— Instructions for the task —
In the records below, find the line that contains "[r²SCAN+rVV10] H-terminated Ge(110)" and the line that contains "[r²SCAN+rVV10] hydroxylated α-Al2O3(0001), with", then retype exactly those two lines and every line between them.

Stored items
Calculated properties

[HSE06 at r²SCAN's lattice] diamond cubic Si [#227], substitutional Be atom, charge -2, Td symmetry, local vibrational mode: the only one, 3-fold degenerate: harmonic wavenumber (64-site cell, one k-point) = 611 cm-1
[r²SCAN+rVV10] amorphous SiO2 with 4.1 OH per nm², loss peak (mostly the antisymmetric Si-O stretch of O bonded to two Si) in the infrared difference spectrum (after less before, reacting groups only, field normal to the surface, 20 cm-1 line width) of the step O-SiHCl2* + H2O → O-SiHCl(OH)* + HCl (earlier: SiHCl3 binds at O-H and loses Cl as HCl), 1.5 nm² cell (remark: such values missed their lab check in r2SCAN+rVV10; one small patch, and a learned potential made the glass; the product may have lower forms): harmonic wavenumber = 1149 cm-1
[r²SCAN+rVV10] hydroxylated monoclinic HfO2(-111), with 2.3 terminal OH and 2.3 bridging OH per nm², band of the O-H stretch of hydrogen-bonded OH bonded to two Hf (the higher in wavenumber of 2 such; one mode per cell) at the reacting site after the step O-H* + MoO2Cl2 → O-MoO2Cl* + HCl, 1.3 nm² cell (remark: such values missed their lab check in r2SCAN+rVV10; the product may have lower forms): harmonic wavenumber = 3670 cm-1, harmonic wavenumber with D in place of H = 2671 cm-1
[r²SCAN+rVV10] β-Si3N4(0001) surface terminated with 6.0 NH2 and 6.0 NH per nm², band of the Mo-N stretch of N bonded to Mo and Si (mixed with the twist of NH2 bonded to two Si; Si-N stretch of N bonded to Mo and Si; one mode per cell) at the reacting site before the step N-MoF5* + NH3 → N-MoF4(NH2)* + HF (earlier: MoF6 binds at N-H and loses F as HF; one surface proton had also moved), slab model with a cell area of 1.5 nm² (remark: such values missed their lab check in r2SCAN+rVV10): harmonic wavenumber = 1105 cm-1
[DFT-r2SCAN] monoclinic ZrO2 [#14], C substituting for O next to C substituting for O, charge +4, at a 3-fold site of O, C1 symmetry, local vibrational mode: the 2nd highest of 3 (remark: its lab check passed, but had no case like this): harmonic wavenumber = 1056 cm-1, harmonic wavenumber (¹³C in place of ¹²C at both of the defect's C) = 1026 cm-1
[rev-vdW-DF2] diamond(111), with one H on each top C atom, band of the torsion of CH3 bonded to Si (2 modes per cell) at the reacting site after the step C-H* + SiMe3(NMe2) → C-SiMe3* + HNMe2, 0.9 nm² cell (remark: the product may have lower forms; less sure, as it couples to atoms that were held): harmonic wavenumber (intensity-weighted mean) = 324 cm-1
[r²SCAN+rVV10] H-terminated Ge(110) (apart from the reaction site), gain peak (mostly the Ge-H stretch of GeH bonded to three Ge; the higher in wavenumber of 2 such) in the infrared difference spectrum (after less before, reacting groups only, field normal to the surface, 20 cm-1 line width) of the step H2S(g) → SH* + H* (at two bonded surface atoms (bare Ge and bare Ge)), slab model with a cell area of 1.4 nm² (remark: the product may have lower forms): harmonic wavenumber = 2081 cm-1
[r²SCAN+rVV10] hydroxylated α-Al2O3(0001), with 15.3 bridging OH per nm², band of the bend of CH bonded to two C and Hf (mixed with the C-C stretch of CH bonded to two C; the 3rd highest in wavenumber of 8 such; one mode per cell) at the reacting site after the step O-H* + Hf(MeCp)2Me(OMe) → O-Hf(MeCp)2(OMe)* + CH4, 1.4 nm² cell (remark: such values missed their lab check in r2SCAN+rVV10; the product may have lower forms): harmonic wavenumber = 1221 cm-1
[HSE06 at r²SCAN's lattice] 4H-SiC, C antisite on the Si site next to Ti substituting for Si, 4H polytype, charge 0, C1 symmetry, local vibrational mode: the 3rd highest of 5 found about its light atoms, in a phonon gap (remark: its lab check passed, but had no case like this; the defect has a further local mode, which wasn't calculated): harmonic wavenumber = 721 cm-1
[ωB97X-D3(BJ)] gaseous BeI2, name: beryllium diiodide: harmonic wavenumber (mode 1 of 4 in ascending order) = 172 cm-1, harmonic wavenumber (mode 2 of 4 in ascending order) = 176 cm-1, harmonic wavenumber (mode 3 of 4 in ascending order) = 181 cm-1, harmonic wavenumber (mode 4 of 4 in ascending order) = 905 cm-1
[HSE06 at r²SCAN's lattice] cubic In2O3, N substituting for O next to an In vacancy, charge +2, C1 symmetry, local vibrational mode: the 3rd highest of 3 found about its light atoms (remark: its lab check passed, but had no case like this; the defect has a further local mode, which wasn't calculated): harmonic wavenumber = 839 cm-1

— Answer area —
[r²SCAN+rVV10] H-terminated Ge(110) (apart from the reaction site), gain peak (mostly the Ge-H stretch of GeH bonded to three Ge; the higher in wavenumber of 2 such) in the infrared difference spectrum (after less before, reacting groups only, field normal to the surface, 20 cm-1 line width) of the step H2S(g) → SH* + H* (at two bonded surface atoms (bare Ge and bare Ge)), slab model with a cell area of 1.4 nm² (remark: the product may have lower forms): harmonic wavenumber = 2081 cm-1
[r²SCAN+rVV10] hydroxylated α-Al2O3(0001), with 15.3 bridging OH per nm², band of the bend of CH bonded to two C and Hf (mixed with the C-C stretch of CH bonded to two C; the 3rd highest in wavenumber of 8 such; one mode per cell) at the reacting site after the step O-H* + Hf(MeCp)2Me(OMe) → O-Hf(MeCp)2(OMe)* + CH4, 1.4 nm² cell (remark: such values missed their lab check in r2SCAN+rVV10; the product may have lower forms): harmonic wavenumber = 1221 cm-1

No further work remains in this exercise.